TASK DESCRIPTION -> Go through the entries below from the first line and output each one exactly, up to and including the line with "3C-SiC & - &".

INPUT ->
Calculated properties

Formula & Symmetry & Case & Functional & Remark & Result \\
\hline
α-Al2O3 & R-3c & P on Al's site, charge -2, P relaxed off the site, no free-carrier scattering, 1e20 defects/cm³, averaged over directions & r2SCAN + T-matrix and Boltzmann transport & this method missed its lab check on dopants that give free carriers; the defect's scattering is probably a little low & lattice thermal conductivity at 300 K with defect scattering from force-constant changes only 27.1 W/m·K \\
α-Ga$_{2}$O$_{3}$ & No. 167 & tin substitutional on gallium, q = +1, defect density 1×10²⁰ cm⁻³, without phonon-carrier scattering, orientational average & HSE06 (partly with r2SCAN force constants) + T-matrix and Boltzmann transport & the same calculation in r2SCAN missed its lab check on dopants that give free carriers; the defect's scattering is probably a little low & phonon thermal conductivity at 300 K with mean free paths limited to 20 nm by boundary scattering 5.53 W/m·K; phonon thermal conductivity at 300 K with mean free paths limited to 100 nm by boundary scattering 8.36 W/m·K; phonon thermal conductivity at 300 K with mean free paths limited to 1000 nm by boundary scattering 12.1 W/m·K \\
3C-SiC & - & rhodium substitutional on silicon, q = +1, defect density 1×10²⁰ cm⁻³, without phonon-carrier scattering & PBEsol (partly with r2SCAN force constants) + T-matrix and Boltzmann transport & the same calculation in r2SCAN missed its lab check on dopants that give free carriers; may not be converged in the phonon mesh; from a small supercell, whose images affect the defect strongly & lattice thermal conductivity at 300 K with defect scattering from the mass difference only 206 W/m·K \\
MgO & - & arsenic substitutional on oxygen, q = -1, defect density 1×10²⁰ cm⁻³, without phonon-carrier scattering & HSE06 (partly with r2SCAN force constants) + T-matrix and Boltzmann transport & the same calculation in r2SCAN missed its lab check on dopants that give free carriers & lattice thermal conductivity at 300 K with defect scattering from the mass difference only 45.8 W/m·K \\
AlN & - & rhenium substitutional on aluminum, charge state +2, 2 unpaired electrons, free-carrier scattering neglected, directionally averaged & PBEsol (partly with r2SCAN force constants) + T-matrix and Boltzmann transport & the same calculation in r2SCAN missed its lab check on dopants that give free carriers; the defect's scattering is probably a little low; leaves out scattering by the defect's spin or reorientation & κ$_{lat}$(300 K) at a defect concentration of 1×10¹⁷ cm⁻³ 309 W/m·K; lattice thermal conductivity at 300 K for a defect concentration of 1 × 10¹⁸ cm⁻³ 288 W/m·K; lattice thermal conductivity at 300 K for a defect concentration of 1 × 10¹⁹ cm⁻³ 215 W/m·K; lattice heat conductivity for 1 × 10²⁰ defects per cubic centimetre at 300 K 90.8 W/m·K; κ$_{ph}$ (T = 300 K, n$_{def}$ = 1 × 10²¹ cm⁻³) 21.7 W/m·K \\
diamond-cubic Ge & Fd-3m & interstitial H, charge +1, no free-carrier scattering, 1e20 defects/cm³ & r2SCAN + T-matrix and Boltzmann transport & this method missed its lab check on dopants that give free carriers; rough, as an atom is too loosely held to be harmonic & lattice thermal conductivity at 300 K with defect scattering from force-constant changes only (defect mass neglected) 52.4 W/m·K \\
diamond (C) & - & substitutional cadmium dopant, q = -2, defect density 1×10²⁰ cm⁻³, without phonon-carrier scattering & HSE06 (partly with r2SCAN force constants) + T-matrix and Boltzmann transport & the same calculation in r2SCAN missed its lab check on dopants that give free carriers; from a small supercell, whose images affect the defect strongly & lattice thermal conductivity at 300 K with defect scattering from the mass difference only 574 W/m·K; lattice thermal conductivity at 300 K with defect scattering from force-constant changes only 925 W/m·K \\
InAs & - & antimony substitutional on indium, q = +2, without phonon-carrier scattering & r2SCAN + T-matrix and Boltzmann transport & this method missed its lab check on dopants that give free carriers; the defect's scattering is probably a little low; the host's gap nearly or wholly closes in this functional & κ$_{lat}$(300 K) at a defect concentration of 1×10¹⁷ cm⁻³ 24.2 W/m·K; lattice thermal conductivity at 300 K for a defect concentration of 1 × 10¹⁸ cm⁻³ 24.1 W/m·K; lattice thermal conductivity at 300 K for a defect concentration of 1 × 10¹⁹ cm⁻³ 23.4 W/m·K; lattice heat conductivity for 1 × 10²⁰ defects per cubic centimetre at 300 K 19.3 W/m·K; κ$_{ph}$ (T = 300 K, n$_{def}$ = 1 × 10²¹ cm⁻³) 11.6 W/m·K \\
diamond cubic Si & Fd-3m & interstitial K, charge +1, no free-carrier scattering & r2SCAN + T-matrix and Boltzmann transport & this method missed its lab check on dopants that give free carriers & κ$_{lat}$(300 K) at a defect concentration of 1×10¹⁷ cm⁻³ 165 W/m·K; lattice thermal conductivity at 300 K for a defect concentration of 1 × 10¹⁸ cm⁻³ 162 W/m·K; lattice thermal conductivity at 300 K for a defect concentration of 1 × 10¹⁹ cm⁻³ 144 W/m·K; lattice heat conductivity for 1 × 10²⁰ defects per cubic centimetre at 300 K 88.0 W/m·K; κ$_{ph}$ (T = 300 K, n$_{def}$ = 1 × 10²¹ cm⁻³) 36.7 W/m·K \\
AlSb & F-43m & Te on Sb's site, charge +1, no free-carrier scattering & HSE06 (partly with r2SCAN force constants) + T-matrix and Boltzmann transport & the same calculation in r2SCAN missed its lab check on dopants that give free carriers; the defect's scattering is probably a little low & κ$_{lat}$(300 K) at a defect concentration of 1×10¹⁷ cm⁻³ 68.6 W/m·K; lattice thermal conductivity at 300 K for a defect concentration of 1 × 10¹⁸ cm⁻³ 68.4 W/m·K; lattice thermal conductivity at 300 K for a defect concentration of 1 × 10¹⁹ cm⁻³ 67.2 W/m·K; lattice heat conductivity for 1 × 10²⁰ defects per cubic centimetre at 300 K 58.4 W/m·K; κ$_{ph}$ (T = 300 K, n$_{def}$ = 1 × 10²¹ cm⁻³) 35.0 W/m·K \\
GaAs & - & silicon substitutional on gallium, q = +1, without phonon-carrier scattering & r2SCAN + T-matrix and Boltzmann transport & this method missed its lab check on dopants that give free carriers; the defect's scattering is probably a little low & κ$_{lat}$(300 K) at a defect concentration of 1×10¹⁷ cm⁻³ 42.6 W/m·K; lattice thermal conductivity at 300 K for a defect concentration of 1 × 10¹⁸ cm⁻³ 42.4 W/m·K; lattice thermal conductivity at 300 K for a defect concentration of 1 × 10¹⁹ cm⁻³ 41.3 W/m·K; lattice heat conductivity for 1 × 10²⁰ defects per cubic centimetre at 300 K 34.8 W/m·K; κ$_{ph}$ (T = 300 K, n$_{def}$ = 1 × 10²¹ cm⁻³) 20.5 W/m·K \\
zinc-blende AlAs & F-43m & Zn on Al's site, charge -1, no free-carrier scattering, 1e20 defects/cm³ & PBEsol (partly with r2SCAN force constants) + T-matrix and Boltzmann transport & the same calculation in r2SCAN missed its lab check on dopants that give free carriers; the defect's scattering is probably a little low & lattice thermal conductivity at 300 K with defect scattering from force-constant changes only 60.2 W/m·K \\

EXERCISE RESULT ->
Calculated properties

Formula & Symmetry & Case & Functional & Remark & Result \\
\hline
α-Al2O3 & R-3c & P on Al's site, charge -2, P relaxed off the site, no free-carrier scattering, 1e20 defects/cm³, averaged over directions & r2SCAN + T-matrix and Boltzmann transport & this method missed its lab check on dopants that give free carriers; the defect's scattering is probably a little low & lattice thermal conductivity at 300 K with defect scattering from force-constant changes only 27.1 W/m·K \\
α-Ga$_{2}$O$_{3}$ & No. 167 & tin substitutional on gallium, q = +1, defect density 1×10²⁰ cm⁻³, without phonon-carrier scattering, orientational average & HSE06 (partly with r2SCAN force constants) + T-matrix and Boltzmann transport & the same calculation in r2SCAN missed its lab check on dopants that give free carriers; the defect's scattering is probably a little low & phonon thermal conductivity at 300 K with mean free paths limited to 20 nm by boundary scattering 5.53 W/m·K; phonon thermal conductivity at 300 K with mean free paths limited to 100 nm by boundary scattering 8.36 W/m·K; phonon thermal conductivity at 300 K with mean free paths limited to 1000 nm by boundary scattering 12.1 W/m·K \\
3C-SiC & - & rhodium substitutional on silicon, q = +1, defect density 1×10²⁰ cm⁻³, without phonon-carrier scattering & PBEsol (partly with r2SCAN force constants) + T-matrix and Boltzmann transport & the same calculation in r2SCAN missed its lab check on dopants that give free carriers; may not be converged in the phonon mesh; from a small supercell, whose images affect the defect strongly & lattice thermal conductivity at 300 K with defect scattering from the mass difference only 206 W/m·K \\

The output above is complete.